What you should do – The material below contains a line with "an M-phase (P21/c)" and a line with "Within r2SCAN-D4//PBE0-D3(BJ), the". Copy exactly those two lines and all lines between them.

Segment Start: Data for this task

Simulation summary

Within rev-vdW-DF2, CH3 adsorbed on Ru(0001) precovered with 13.8 O per nm² (1.02 nm² cell) is found to have an adsorbate net charge from Bader charge analysis of -0.01 e, an adsorption-induced work function shift Δφ of -0.32 eV and a harmonic ν_max of the adsorbate of 3114 cm-1.
Within rev-vdW-DF2, the transition state for diffusion of N into the Si-terminated C54-TiSi2(111) surface (axes a < b < c, 1.5 N atoms/nm², between its most stable site up to 2.15 Å deep and that 2.15 to 4.3 Å deep) (remark: the clean surface is partly reconstructed) is found to have a height of N relative to the top atomic plane of the clean surface of -1.91 angstrom, a distance from the nitrogen atom to its nearest silicon neighbor of 1.77 angstrom, a distance from the nitrogen atom to its nearest titanium neighbor of 1.92 angstrom and a net Bader charge of N of -1.87 e.
the ALD surface step SiH4* + Cl* → SiH3* + HCl* on Rh(111) with 6.0 nm⁻² of preadsorbed Cl (1.01 nm² of surface per periodic cell) was studied in r2SCAN+rVV10//rev-vdW-DF2 (remark: not checked against measurements; a pose with a barely broken bond is lower; an adsorbed state may be short-lived; it may split as it lands; a bond is so stretched that an adsorbate may be little more than its pieces; the slab's lower magnetic state isn't used), where its reaction energy with each species adsorbed separately equals -0.13 eV.
an M-phase (P21/c) HfO2 (001) film with 6 layers of metal ions and vacuum on both sides (p(1×2) cell, clean slab) was studied in r2SCAN+rVV10 (remark: not checked against measurements), where its ECoN in cation layer 1 from the surface (mean of both sides) equals 4.9, its ECoN in cation layer 2 from the surface (mean of both sides) equals 6.5 and its ECoN in cation layer 3 from the surface (mean of both sides) equals 6.7.
HfGeTe (space group P4/nmm, no. 129) (structure optimized with r2SCAN) was studied in r2SCAN with spin–orbit coupling + Boltzmann transport with a constant mean free path (remark: the same calculation in r2SCAN missed its lab check; so anisotropic that a polycrystal's value can lie far from the mean), where its apparent carrier conc. n_Hall at 295 K (from magnitude of avg. R_H) equals 0.728 ×10²² cm⁻³ and its μ_H(295 K) per nm of mean free path equals 2.74 cm2/V·s.
Within r2SCAN-D4//PBE0-D3(BJ), the gas-phase reaction Ge2H6 + H2O → GeH2(GeH3)(OH) + H2 (remark: not checked against measurements; the barrier from the reactants' complex may be much higher) is found to have a one-step enthalpic barrier at 298 K, measured from the isolated reactants of 180.6 kJ mol⁻¹.
Within ωB97M-V//r2SCAN+rVV10, the reaction [C4H10O3P]* + Ru(tmm)(CO)3 → [C4H10O3P]Ru(tmm)(CO)2* + CO (Ru(tmm)(CO)3 = tricarbonyl(trimethylenemethane)ruthenium) at a full inhibitor layer of butylphosphonic acid (bound by BuPO3H2 + OH* → PC4H10O3* + H2O; 3.4 per nm²) on amorphous SiO2 surface with an OH density of 4.1 nm⁻² (cell footprint 1.45 nm²) (remark: not checked against measurements; one patch of a glass that a learned potential made; the slab has a lower form) is found to have an energy of the adsorbed products relative to the separated reactants of 0.18 eV and a reaction energy including product desorption, relative to the separated reactants of 0.49 eV.
Within transition-state theory on optB88-vdW//r2SCAN+rVV10 (no better than guessing on published processes), the initial uptake of tetrakis(ethylmethylamido)hafnium with no inhibitor on bare Cu(111) versus bare amorphous Al2O3 (precursor at 10 Pa) (remark: r2SCAN+rVV10 missed its lab check on sticking probabilities; first steps on ideal surfaces, not a film's selectivity; one patch of a glass that a learned potential made; this approach missed its lab check on selectivity; uptake on Cu(111) may be too high; uptake on bare Al2O3 may be too high) is found to have a log10 of the uptake rate on Cu(111) over that on bare Al2O3 (150 °C) of 0.0, a log10 of the uptake rate on Cu(111) over that on bare Al2O3 (250 °C) of 0.0 and a log10 of the uptake rate on Cu(111) over that on bare Al2O3 (350 °C) of -0.3.
the reaction MoHCp2* → MoCp2* + H* on Mo/Si-terminated tetragonal MoSi2(110) was studied in harmonic transition-state theory on optB88-vdW//rev-vdW-DF2 (remark: the same calculation in rev-vdW-DF2 missed its lab check on barriers), where its log10 k_f(200 °C) in s⁻¹ equals 7.9, its log10 k_f(300 °C) in s⁻¹ equals 8.9, its log10 k_f(400 °C) in s⁻¹ equals 9.6 and its log10 of the site-normalized backward rate constant in s⁻¹ at unit coverages, 300 °C equals 8.9.
Within PBEsol on r2SCAN+rVV10 geometries, an anatase-phase TiO2/SnO2 superlattice with (001) interfaces (alternating 3 and 1 cation layers, stress-free, space group P-4m2, axes of the ideal anatase cell with a ≤ b) (remark: this method missed its lab check) is found to have an ε_∞,aa of 6.11, a clamped-ion permittivity along the b axis of 6.11 and an optical dielectric constant along the c axis of 5.62.
a 3-layer stack of BN in Ab Ca Ab stacking (atomic planes listed from the bottom, A/B/C for anions and a/b/c for cations) was studied in r2SCAN+rVV10, where its interlayer distance between the facing atomic planes of layers 1 and 2 from the bottom equals 3.278 angstrom and its interlayer distance between the facing atomic planes of layers 2 and 3 from the bottom equals 3.278 angstrom.
Within ωB97X-D3(BJ), the gas-phase reaction CoCp(CO) + Si(OH)(OSiH3)3 → CoH(OSi(OSiH3)3)Cp(CO) (second reactant: a molecular model of a lone silanol; surface modeled: silica) is found to have an entropy of activation at 298 K and 1 bar relative to the separated reactants on the triplet path of -201.6 J/(mol K) and a zero-point vibrational energy (ZPVE) contribution to the enthalpy of activation from the isolated reactants on the triplet surface of -9.3 kJ mol⁻¹.
Within PBEsol on HSE06 geometries, Fe at an interstitial site paired with B at a substitutional site in diamond cubic Si (charge +1, spin 2, about Cs symmetry, nucleus: Si with 1 B at 2.14 Å, 3 Si at 2.37 to 2.45 Å and 1 Fe at 2.64 Å, 2.64 Å from the atom with the most spin) is found to have a ∫(ρ↑ − ρ↓) dV over the atom's Voronoi cell of 0.026 electrons.
the decomposition of chemisorbed or physisorbed CH3CHCH2N(CH3)CH3 to surface-bound CH3N(CH3)CH2CHCH2 and H on Ni/Si-terminated NiSi(111) was studied in rev-vdW-DF2 (remark: not checked against measurements), where its reaction energy with each species adsorbed separately equals -0.13 eV.
gaseous VF (name: vanadium monofluoride) was studied in PBE0-D3(BJ)//ωB97X-D3(BJ) (remark: not checked against measurements), where its first vertical ionization energy equals 7.56 eV, its adiabatic ionization energy equals 7.49 eV, its E(neutral) − E(anion) with both at the neutral equilibrium geometry equals 0.74 eV, its adiabatic electron affinity equals 0.75 eV and its first VDE of the corresponding monoanion equals 0.79 eV.
Within HSE06 on r2SCAN geometries, an O atom (bonded to 1 Ga and 2 Zn at 1.86 to 1.94 Å) in amorphous InGaZnO_x (In/Ga/Zn molar ratio 3/1/2) (melt-quench model no. 5, without defects) (remark: such values missed their lab check; a learned potential made the glass) is found to have a ¹⁷O C_Q of 5.28 MHz.
Within r2SCAN, Mg at the Σ3 (111)[1-10] symmetric tilt grain boundary in fcc Cu (substituting for Cu 2.1 Å from the boundary plane, one solute atom per 0.66 nm²) (remark: this method missed its lab check) is found to have an energy of the segregated solute minus that of the solute on a substitutional site in bulk Cu of 0.01 eV.
Within LAK ΔSCF on r2SCAN geometries, an O atom (of a hydroxyl; neighbours Ga at 1.90 Å (which has 4 O), In at 2.61 Å (6 O); H at 0.984 Å; 0.98 Å from the defect) at interstitial H (charge +1; as a hydroxyl; nearest metals Ga at 2.4 Å, In at 2.6 Å, In at 2.7 Å, In at 2.8 Å and In at 3.1 Å) in amorphous InGaZnO_x (In/Ga/Zn molar ratio 2/1/3) (remark: a learned potential made the glass; without the cell's charged background, about 0.2 eV higher per unit of positive charge) is found to have an O 1s core-level binding energy shift relative to the O average in the defect-free film of 1.59 eV.
[Co(C5H7O2)(H2O)4]2+ (solvent: water) (octahedral, quintet, ligand bound by 2 carbonyl O; ligand, in any protonation state: acetylacetonate) was studied in B3LYP-D4/C-PCM with no outer waters (remark: a ligand is largely a radical, so the oxidation state is only formal), where its bond length from Co to the ligand's carbonyl O equals 2.071 Å, its shortest bond distance between cobalt and an aqua ligand equals 2.103 angstrom and its longest Co–water bond distance equals 2.122 angstrom.
wurtzite Al0.75Sc0.25N co-doped with Ca (8.33% of cation sites) and Zr (8.33% of cation sites) (stress-free, Al28Sc12Zr4Ca4N48 SQS supercell, one configuration) was studied in PBEsol (remark: the same calculation in r2SCAN+rVV10 missed its lab check), where its electromechanical coupling coefficient k_t² equals 26.4 %.
Within r2SCAN, an O atom (bonded to 1 In and 3 Zn; 3.18 Å from the defect) at interstitial H (charge -1; as a hydroxyl; nearest metals Zn at 2.3 Å, Zn at 2.3 Å, In at 2.5 Å, Zn at 2.6 Å and Zn at 2.6 Å) in amorphous In-Zn oxide (In:Zn = 1:5) (remark: not checked against measurements; a learned potential made the glass; it may ionize in a larger cell; metals trap two of the electrons, and in HSE06 such forms are almost never as stable as charge +1; includes a lasting rearrangement of the glass; without the cell's charged background, about 0.2 eV higher per unit of positive charge; with the core hole its sign may differ) is found to have a ΔE_B(O 1s, initial state) with respect to the pristine-film O average of -0.21 eV and a change in the atom's initial-state O 1s binding energy on introducing the defect of 0.04 eV.
HCO adsorbed on Al-terminated RuAl(100) was studied in optB88-vdW//rev-vdW-DF2 (remark: the same calculation in rev-vdW-DF2 missed its lab check), where its E_form (ref. CH4(g), H2O(g), H2(g)) equals 1.01 eV.
an extra Ni atom in hydrogenated amorphous silicon nitride (SiN:H) with 20% H (charge -1, Fermi level at mid-gap, mean over cells' lowest sites) was studied in r2SCAN (remark: not checked against measurements; the glass is a bond-switching model; the guest binds to a flaw of the glass in some cells), where its heat of solution relative to bulk Ni equals 1.76 eV and its solution energy with a gas-phase Ni atom as reference equals -2.83 eV.
tetragonal (P42/nmc) Hf0.5Zr0.5O2 with Ti on 6.25% of the cation sites (clamped to the polar phase's (111) plane at -1% biaxial strain, in its own lowest orientation, one quasi-random Hf15Zr15Ti2O64 cell) was studied in r2SCAN (remark: the same calculation in r2SCAN+rVV10 missed its lab check; the tetragonal cell is distorted, and is tetragonal only on average), where its mean static dielectric constant at fixed strain equals 31.1, its strain-clamped static relative permittivity normal to the film, c axis at about 55° to the normal equals 25.7, its minimum principal value of the static relative permittivity tensor at fixed strain equals 18.6, its intermediate principal component of the static permittivity tensor (clamped) equals 28.5 and its ε_max^S (static, largest principal value) equals 46.1.
Within r2SCAN+rVV10, the hydroxylated (0001) surface of α-Al2O3 (15.3 bridging OH per nm²) after OH-to-Cl exchange of 5.1 per nm² (simulation cell with a 1.37 nm² cross-section parallel to the surface) (remark: a rebuilt layer, which a real surface needn't reach; from a provisional projection) is found to have a mean Cl-Al ICOHP for added Cl bonded to 1 Al of -6.81 eV and a mean ICOBI per Cl–Al bond, added Cl with 1 Al neighbours of 0.80.
Within LDA, charge-compensated Nb-doped polar orthorhombic Hf0.5Zr0.5O2 (Pca2_1) with Nb on 12.5% and vacancies on 3.12% of the cation sites (stress-free, Zr14Hf13Nb4O64 SQS supercell, one configuration) (remark: not checked against measurements) is found to have a mean high-frequency relative permittivity of 5.52.
Within HSE06 ΔSCF on r2SCAN+rVV10 geometries, an F atom (bonded to 2 Ti of the surface) of reacted F2 (split into 2 × F (on Ti)) on pristine anatase TiO2(101) (coverage 0.86 × 10¹⁴ cm⁻²) (remark: its lab check passed, but had no case like this; other products may be lower) is found to have a F 1s binding energy (referenced to the vacuum level of the adsorbate-free surface, calibrated to one measured line) of 690.28 eV.
Within PBEsol on r2SCAN geometries, Li interstitial in a-Ta2N (largest interstitial voids as initial sites, relaxed, arithmetic mean over sites) (remark: not checked against measurements; a learned potential made the glass; the glass settled further at some sites) is found to have a heat of solution relative to bulk Li of -0.29 eV.
Within r2SCAN, a Ga atom (bonded to 4 O at 1.80 to 1.92 Å) in amorphous InGaZnO_x (In/Ga/Zn molar ratio 1/1/2) (melt-quench model no. 1, without defects) (remark: such values missed their lab check; a learned potential made the glass) is found to have a ⁷¹Ga quadrupole coupling constant (C_Q) of 18.0 MHz and an EFG asymmetry parameter η of 0.49.
Within RPBE//rev-vdW-DF2, the reaction TiBr4* + SiH3* → TiBr3* + SiH3Br* on Si-terminated TiSi(210) (axes b < c < a) (remark: a lower minimum lies just before the saddle) is found to have a barrier height from the separately adsorbed reactants of 0.73 eV.
the aqueous oxidation of the Si-Si bond of SiH(SiH3)F-SiH3 (a cluster model of silicon) by H2O2 (3 further explicit waters, etchant at 1 mol/L, multistep oxidation) was studied in LC-ωPBE-D3(BJ)/SMD//B3LYP-D4 (remark: this method missed its lab check), where its complexation free energy at 25 °C (reactant complex minus separated reactants) equals 23.0 kJ mol⁻¹, its ΔG of the adduct intermediate with respect to the separate reactants at 25 °C equals 41.0 kJ mol⁻¹, its Gibbs free energy of TS2 (Si–O formation, Si–Si and O–O cleavage, H transfer) relative to the separated reactants at 25 °C equals 88.3 kJ mol⁻¹ and its G_rel of the product complex (25 °C, reference: infinitely separated reactants) equals -492.2 kJ mol⁻¹.
Within transition-state theory on HSE06-D3(BJ)//r2SCAN+rVV10, the reaction [C2F3O2]* + Ru(EtCp)2 → EtCp* + [C2F3O2]Ru(EtCp) (Ru(EtCp)2 = bis(ethylcyclopentadienyl)ruthenium) at a full inhibitor layer of CF3COOH (bound by CF3COOH + NH2* → C2O2F3* + NH3; 3.4 per nm²), less one molecule per cell, on amorphous Si3N4 with 4.3 NH2 and 4.3 NH per nm² (1.16 nm² cell, gas at 10 Pa) (remark: not checked against measurements; from a constrained structure, not a true saddle; its edge-sharing tetrahedra may be unusually reactive; one patch of a glass that a learned potential made; the final products' energy is unknown; the slab has a lower form; with estimated vibrations) is found to have a log10(net TOF / s⁻¹) at 150 °C, without competing reactions of -55.5, a log10(net TOF / s⁻¹) at 250 °C, without competing reactions of -45.2 and a log10(net TOF / s⁻¹) at 350 °C, without competing reactions of -38.1.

Segment End: Data for this task

Answer to the exercise –
an M-phase (P21/c) HfO2 (001) film with 6 layers of metal ions and vacuum on both sides (p(1×2) cell, clean slab) was studied in r2SCAN+rVV10 (remark: not checked against measurements), where its ECoN in cation layer 1 from the surface (mean of both sides) equals 4.9, its ECoN in cation layer 2 from the surface (mean of both sides) equals 6.5 and its ECoN in cation layer 3 from the surface (mean of both sides) equals 6.7.
HfGeTe (space group P4/nmm, no. 129) (structure optimized with r2SCAN) was studied in r2SCAN with spin–orbit coupling + Boltzmann transport with a constant mean free path (remark: the same calculation in r2SCAN missed its lab check; so anisotropic that a polycrystal's value can lie far from the mean), where its apparent carrier conc. n_Hall at 295 K (from magnitude of avg. R_H) equals 0.728 ×10²² cm⁻³ and its μ_H(295 K) per nm of mean free path equals 2.74 cm2/V·s.
Within r2SCAN-D4//PBE0-D3(BJ), the gas-phase reaction Ge2H6 + H2O → GeH2(GeH3)(OH) + H2 (remark: not checked against measurements; the barrier from the reactants' complex may be much higher) is found to have a one-step enthalpic barrier at 298 K, measured from the isolated reactants of 180.6 kJ mol⁻¹.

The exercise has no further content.